WORK TO BE COMPLETED =
Find and copy each line of the records where the string "PBEsol" shows up.
******************************
Computed values

Calculations on a neutral Ge vacancy (site 1 of 3) in SiGe [P63mc] (36-atom cell, Ge-rich) with LDA (remark: doubtful: it includes the strain energy of another functional's geometry) yield a defect formation energy of 3.27 eV.
Calculations on a neutral Mg vacancy (site 3 of 3) in SrMg₃SnN₄ [Cm] (cell size N_atoms = 27) with M08-HX yield a calculated gap between filled and empty levels of 1.760 eV, a net spin moment of the cell of 2 μB and a largest spin moment on one atom of 0.502 μB.
With SCAN+rVV10, we obtain for a (010)-oriented CsAuClF₂ surface [C2/m] (9.8 Å thick film) an ionization energy of 6.47 eV.
With r²SCAN, we obtain for a (112̄0)-oriented Zr₂Pd₃NiAl₂ surface [P3m1] (4.2 Å thick film) a work function of 4.34 eV.
Calculations on a thin film exposing the (101̄1) face of Ti₃In₂ (approx. thickness: 8 Å, orientation: {411} (parent cubic basis)) with r²SCAN yield a density of states within about 0.2 eV of the Fermi level of 0.643 states/eV per atom, a spin polarisation near the Fermi level of 9.75 % and a largest spin moment on one atom of 0.884 μB.
With LDA, we obtain for the (110) surface of ScV2 [I4/mmm] (9.0 Å film) a work function of 4.20 eV.
Calculations on a neutral Ga interstitial in ordered GaTe₀.₃₇₅Se₀.₁₂₅S₀.₅ [P1] (32-atom supercell, elemental reference states) with GAM (remark: doubtful: it includes the strain energy of another functional's geometry) yield a defect formation energy of 1.91 eV.
Calculations on a neutral Zn-on-Ge antisite in Y3PdZn3Ge2 [P31m] (54-atom cell, from the pure elements) with PET-OMat-S (machine-learned potential) yield a defect formation energy of 1.25 eV.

1. Zr3Nb4N7 (Cm), neutral Zr vacancy (site 2 of 3), 42-atom cell: GGA-PBEsol near-Fermi-level density of states (DOS, window half-width ≈ 0.4 eV) 0.328 states/eV per atom
2. HfZr2Ga2 (P4/mbm), (100) surface, 3.6 Å film: v2-sregTM electron work function 3.88 eV
3. Sb6 Sc5 Zr1 (No. 12), neutral Sc vacancy (site 3 of 3), 48-site supercell: rVV10 near-Fermi-level density of states (DOS, window half-width ≈ 0.4 eV) 0.286 states/eV per atom
4. C1 Li1 N1 S1 (No. 62), (010)-oriented surface, film 7.3 angstroms in thickness: GGA-PBEsol surface energy per unit area 0.12 J m⁻²
5. WC-type niobium(III) nitride (No. 187), Ni dopant on a Nb site, substituted fraction x = 1/18: HSE near-Fermi-level density of states (DOS, window half-width ≈ 0.4 eV) 0.096 states/eV per atom
6. Hf5 Ru6 Zr1 (No. 65): optB88-vdW (remark: doubtful: it includes the strain energy of another functional's geometry) formation energy -0.84 eV atom⁻¹
7. RbNbAsO5Cl (P4/nmm), neutral O vacancy (1-fold site), 36-atom cell: DD-r²SCANH calculated energy of the lowest unoccupied state relative to the highest occupied state 3.709 eV, total spin moment m_s of the cell 2 Bohr magnetons, highest spin moment of any atom 1.170 Bohr magnetons
8. Ga2 Rh2 Y1 (No. 67), Al dopant on a Ga site (4-fold site), substituted fraction x = 1/12: r²SCAN+SOC near-Fermi-level density of states (DOS, window half-width ≈ 0.4 eV) 0.476 states/eV per atom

Simulation summary

Task: estimate the DFT (r2SCAN) result for Fe3ReO8 (C2).
Answer: magnetic moment 0.00 μB per atom

Task: estimate the r²SCAN+rVV10 result for VS2 (I-4m2).
Answer: formation energy -1.00 eV per atom

Task: estimate the r²SCAN+rVV10 result for the titanium tantalum sulfide Ti2TaS5 (P63/mmc, #194).
Answer: volume 18.7 Å³ per atom

Task: estimate the DFT (r2SCAN) result for the titanium chromium nitride Ti3CrN (Pm-3m, #221).
Answer: bulk modulus 160 GPa

Q: What does DFT (r2SCAN) give for the Ti-Cr-Ga compound Ti15CrGa8 (P-6m2, #187)?
A: The bulk modulus is 119 GPa.

Task: estimate the DFT (r2SCAN) result for the Zr-Mo-Mn compound ZrMoMn (Imma, #74).
Answer: largest atomic moment 2.75 μB, magnetisation 0.00 T, size of the spin polarisation at Fermi level 0.00 % and lead of parallel spins over the best other order -74 meV per magnetic atom

Task: estimate the DFT (r2SCAN) result for L12 Mn3Ir.
Answer: volume 13.9 Å³ per atom

Task: estimate the DFT (r2SCAN) result for the niobium manganese silicide NbMnSi (Pnma, #62).
Answer: magnetic moment 0.71 μB per atom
******************************
RESPONSE =
1. Zr3Nb4N7 (Cm), neutral Zr vacancy (site 2 of 3), 42-atom cell: GGA-PBEsol near-Fermi-level density of states (DOS, window half-width ≈ 0.4 eV) 0.328 states/eV per atom
4. C1 Li1 N1 S1 (No. 62), (010)-oriented surface, film 7.3 angstroms in thickness: GGA-PBEsol surface energy per unit area 0.12 J m⁻²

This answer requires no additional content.